WHAT TO DO. Within the listing below, how many lines feature the word "interface"? Reply with only that number.

EXERCISE INPUTS.

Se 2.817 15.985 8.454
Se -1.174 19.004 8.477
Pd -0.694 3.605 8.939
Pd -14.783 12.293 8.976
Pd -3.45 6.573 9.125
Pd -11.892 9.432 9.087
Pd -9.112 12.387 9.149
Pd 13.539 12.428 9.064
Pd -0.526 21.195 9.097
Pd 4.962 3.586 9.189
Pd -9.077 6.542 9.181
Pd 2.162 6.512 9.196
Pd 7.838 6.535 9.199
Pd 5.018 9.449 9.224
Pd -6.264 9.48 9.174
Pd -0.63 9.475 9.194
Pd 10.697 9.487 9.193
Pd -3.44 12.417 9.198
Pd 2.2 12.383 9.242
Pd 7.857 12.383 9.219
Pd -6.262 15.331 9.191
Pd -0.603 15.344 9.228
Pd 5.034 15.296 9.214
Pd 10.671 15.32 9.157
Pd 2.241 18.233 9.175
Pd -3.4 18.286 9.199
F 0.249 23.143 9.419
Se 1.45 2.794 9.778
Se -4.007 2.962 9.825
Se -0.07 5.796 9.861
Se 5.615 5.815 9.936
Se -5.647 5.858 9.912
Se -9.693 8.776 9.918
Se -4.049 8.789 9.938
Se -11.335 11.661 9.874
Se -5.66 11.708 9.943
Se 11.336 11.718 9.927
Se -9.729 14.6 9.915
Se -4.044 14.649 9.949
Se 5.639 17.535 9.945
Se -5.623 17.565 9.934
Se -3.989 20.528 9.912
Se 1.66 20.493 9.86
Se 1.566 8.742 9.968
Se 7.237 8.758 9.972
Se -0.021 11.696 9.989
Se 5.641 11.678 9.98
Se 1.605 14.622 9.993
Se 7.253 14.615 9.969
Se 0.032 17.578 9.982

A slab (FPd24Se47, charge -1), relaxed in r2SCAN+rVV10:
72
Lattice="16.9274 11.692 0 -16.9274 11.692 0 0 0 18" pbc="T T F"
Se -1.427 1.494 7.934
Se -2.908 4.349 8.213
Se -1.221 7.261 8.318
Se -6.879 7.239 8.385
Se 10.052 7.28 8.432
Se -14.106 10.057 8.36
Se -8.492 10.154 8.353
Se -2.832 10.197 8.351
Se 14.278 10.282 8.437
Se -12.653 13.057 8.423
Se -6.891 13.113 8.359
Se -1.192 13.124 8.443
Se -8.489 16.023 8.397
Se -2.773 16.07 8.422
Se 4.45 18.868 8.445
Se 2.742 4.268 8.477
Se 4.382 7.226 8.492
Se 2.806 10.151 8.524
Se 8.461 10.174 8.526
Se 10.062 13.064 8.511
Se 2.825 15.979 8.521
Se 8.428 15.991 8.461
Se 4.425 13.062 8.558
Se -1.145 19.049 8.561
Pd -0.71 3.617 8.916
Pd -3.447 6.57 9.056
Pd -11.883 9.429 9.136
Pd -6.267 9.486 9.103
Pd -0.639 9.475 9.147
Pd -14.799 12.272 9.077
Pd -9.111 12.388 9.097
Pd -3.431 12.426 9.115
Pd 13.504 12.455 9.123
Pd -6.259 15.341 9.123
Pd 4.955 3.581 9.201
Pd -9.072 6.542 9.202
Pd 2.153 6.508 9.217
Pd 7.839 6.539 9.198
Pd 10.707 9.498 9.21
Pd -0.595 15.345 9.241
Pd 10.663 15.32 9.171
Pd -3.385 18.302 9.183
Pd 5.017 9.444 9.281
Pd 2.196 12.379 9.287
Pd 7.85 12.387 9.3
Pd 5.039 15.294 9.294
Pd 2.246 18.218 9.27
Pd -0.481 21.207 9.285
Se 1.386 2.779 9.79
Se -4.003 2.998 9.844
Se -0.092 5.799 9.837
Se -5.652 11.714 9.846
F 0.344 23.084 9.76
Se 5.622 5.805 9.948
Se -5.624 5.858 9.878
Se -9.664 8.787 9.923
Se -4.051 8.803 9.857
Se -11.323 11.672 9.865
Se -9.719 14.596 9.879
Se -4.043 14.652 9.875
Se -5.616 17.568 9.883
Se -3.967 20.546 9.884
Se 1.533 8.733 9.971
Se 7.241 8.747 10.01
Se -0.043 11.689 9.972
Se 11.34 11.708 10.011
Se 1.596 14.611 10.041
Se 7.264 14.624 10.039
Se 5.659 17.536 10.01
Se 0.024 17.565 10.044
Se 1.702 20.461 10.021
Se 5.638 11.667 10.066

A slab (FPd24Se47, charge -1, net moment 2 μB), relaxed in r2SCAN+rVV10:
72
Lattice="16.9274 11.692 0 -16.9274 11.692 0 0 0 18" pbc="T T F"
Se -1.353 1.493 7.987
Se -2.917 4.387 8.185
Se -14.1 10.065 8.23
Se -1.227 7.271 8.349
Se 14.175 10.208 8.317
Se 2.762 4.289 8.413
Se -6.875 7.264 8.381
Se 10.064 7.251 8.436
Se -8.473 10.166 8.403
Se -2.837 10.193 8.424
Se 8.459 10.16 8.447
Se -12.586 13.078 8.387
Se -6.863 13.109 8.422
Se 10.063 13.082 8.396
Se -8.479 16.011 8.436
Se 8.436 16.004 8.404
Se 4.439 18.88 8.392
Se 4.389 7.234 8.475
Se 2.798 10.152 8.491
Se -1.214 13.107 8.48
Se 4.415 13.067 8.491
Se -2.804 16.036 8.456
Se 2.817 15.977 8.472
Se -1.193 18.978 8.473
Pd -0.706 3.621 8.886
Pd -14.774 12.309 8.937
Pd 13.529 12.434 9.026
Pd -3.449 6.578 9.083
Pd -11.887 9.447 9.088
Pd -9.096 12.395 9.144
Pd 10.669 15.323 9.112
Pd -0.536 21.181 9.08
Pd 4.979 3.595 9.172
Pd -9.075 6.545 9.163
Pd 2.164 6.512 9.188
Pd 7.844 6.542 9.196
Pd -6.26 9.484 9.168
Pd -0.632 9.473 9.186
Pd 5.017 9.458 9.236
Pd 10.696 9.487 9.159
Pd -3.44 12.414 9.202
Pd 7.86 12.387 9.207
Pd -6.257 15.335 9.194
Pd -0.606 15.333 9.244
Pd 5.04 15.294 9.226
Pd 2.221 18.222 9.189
...
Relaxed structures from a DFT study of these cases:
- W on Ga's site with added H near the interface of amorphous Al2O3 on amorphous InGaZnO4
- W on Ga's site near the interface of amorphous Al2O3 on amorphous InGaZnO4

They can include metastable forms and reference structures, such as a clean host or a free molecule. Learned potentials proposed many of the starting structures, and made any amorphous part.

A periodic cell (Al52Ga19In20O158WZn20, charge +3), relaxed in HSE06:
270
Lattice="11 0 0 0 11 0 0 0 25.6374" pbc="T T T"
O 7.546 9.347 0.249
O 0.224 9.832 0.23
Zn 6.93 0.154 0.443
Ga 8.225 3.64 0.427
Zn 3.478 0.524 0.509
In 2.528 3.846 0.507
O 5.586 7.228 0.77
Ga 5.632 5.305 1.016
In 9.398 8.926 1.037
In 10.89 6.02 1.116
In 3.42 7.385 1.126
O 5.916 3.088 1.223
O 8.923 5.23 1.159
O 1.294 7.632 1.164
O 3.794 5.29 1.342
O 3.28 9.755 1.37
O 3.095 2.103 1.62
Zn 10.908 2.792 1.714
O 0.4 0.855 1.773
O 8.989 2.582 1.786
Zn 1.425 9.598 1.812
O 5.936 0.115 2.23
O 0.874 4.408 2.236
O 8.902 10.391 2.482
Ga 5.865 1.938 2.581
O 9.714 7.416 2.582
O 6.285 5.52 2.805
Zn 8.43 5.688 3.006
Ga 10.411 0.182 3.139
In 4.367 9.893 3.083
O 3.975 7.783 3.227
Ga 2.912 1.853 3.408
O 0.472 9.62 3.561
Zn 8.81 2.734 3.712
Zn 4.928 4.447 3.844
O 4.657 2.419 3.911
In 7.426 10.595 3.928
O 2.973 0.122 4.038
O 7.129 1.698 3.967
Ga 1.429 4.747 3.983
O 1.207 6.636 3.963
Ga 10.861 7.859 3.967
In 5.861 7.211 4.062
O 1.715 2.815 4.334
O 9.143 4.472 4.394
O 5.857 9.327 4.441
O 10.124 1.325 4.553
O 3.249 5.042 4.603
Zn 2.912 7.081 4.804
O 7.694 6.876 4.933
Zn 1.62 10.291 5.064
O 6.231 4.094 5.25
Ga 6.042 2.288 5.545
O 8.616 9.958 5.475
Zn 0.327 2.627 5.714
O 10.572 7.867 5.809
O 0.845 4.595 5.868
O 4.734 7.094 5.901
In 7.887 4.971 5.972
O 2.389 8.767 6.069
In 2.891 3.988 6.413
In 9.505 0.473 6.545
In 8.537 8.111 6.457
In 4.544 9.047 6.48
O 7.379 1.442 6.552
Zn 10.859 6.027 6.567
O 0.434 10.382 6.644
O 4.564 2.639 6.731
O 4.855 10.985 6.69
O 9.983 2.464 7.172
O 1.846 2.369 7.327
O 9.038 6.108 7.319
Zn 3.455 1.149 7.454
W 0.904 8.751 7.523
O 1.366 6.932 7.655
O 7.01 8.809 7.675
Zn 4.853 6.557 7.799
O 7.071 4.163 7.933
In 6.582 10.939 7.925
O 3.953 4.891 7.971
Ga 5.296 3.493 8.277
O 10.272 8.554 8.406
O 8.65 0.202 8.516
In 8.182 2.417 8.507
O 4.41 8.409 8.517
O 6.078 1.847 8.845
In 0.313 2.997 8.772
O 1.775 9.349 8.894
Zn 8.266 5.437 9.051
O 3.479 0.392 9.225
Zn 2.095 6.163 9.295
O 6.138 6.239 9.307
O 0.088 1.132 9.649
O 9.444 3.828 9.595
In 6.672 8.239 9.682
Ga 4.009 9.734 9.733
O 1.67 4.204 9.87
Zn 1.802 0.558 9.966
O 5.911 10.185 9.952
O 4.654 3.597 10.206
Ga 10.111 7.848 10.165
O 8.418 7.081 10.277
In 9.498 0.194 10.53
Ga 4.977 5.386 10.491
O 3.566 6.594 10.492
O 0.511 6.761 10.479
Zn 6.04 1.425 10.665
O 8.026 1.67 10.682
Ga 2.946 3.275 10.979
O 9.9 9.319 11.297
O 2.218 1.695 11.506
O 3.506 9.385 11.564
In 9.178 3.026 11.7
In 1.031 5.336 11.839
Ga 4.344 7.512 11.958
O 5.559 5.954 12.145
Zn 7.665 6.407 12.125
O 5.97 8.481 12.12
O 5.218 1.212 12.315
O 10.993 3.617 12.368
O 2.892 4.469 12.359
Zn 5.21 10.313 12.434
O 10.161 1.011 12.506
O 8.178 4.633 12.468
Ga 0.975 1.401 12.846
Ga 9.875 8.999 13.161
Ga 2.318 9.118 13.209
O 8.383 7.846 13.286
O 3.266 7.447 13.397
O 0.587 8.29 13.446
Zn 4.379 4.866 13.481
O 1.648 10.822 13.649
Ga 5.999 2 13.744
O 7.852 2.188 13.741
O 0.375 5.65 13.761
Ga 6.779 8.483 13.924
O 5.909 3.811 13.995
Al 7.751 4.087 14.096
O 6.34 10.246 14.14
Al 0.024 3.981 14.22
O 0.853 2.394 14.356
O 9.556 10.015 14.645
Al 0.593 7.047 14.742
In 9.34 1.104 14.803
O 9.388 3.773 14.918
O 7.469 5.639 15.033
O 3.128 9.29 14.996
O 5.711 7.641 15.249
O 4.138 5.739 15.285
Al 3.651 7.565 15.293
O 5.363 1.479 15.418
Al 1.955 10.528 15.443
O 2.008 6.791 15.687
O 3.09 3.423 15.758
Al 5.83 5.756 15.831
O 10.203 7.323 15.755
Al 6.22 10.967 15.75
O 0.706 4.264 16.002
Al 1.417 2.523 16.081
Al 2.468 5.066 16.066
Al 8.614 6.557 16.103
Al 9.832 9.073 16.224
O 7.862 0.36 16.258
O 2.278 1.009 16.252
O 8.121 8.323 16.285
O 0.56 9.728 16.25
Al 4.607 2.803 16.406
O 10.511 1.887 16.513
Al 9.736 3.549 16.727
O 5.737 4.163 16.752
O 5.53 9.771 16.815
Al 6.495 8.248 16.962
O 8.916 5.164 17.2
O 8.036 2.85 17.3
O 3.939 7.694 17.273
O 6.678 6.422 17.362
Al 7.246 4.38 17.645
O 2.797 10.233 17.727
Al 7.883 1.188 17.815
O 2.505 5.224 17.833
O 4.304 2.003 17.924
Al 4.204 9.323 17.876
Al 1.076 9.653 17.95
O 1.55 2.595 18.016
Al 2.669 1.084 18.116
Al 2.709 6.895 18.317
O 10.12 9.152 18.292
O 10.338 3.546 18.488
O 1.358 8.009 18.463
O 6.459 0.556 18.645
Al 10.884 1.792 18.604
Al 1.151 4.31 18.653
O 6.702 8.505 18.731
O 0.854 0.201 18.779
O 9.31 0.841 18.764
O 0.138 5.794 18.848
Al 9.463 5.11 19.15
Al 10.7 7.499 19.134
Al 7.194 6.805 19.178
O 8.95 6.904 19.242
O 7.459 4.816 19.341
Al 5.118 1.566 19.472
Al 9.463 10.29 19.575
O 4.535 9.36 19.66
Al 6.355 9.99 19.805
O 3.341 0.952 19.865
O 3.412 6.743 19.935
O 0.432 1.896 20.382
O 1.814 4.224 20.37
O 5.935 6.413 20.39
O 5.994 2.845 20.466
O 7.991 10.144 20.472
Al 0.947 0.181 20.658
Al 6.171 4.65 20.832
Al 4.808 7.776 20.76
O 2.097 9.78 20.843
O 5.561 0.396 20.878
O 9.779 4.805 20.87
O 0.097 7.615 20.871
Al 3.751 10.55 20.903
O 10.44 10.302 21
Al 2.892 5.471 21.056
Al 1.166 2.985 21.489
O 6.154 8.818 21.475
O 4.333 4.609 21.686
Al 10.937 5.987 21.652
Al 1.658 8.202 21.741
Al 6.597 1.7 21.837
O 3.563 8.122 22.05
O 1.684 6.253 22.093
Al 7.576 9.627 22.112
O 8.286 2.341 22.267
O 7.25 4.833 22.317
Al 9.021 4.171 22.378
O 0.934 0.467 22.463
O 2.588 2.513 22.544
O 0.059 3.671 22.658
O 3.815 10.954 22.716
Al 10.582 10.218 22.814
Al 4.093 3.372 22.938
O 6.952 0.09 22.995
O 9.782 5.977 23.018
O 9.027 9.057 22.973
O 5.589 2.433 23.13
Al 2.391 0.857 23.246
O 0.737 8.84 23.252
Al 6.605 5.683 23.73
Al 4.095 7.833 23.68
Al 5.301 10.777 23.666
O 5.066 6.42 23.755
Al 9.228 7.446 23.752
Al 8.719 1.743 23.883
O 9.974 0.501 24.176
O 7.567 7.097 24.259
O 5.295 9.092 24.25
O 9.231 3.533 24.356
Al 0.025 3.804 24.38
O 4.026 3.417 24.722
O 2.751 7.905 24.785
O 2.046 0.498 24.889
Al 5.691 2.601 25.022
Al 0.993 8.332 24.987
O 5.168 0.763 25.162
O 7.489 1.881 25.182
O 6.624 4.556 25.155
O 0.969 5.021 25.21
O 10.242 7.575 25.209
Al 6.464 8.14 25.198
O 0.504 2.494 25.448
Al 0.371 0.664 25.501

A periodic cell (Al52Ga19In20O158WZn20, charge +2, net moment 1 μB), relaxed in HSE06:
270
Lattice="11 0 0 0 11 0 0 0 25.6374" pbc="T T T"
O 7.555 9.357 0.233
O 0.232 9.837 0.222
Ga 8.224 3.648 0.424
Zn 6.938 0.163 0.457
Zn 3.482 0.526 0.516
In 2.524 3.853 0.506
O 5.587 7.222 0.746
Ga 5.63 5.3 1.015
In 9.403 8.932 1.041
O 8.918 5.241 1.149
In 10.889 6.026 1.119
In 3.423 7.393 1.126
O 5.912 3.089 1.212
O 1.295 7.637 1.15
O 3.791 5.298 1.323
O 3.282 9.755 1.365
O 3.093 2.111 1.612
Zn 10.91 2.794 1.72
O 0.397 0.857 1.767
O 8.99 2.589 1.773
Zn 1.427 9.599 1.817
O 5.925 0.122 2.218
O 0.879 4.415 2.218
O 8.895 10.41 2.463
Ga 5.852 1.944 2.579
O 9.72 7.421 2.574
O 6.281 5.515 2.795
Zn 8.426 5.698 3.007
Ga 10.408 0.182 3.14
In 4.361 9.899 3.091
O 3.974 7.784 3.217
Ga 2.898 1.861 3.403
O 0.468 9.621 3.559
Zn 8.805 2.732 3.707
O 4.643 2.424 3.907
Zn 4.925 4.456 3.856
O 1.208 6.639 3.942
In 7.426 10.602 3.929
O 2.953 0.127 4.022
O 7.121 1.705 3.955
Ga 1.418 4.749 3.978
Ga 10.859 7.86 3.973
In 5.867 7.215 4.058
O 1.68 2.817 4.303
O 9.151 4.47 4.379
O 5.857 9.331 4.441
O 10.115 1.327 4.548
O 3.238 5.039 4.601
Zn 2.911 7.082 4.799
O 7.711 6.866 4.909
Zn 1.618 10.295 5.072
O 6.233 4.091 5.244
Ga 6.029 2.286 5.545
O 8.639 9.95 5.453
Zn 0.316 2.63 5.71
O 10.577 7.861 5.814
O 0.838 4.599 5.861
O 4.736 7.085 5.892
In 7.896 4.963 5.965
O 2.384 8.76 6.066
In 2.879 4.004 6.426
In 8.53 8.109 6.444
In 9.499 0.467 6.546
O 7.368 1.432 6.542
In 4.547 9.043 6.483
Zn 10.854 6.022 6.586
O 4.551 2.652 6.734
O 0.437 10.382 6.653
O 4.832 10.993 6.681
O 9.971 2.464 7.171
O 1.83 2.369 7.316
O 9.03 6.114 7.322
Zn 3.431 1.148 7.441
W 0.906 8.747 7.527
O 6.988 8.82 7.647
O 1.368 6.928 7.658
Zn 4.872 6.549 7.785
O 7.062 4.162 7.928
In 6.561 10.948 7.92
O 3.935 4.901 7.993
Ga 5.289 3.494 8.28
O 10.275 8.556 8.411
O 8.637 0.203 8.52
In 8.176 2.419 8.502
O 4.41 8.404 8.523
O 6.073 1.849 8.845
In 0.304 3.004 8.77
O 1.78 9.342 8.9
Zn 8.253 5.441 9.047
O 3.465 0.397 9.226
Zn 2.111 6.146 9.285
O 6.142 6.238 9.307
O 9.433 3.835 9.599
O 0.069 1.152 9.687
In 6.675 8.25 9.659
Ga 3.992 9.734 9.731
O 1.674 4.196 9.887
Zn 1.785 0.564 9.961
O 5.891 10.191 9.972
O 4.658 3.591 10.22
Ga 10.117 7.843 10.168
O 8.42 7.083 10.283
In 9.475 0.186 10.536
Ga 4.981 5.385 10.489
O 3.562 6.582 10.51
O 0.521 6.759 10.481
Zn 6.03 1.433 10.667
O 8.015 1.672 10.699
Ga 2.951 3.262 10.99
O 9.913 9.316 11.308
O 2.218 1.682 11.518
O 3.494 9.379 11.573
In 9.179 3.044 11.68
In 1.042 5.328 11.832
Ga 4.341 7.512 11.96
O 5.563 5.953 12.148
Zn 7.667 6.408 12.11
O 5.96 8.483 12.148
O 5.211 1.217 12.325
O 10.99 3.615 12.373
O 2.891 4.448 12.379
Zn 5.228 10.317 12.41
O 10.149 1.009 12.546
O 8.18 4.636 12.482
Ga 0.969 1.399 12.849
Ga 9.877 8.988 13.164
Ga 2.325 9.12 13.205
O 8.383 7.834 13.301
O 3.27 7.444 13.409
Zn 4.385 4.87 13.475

RESULT OF THIS TASK. 2